Scan the lines below and report each one containing "magnetic" by copying it.

## Data excerpt
* * * * * * *

Simulation summary

When Ba3P2S8 in R-3m, rhombohedral is calculated with r2SCAN+rVV10, the total magnetic moment per atom is 0.0 μB/atom.
When KAg3O2 in Ibam, orthorhombic is calculated with DFT-r2SCAN, the total magnetic moment per atom is 0.0 μB/atom.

* * * * * * *

## Reply
When Ba3P2S8 in R-3m, rhombohedral is calculated with r2SCAN+rVV10, the total magnetic moment per atom is 0.0 μB/atom.
When KAg3O2 in Ibam, orthorhombic is calculated with DFT-r2SCAN, the total magnetic moment per atom is 0.0 μB/atom.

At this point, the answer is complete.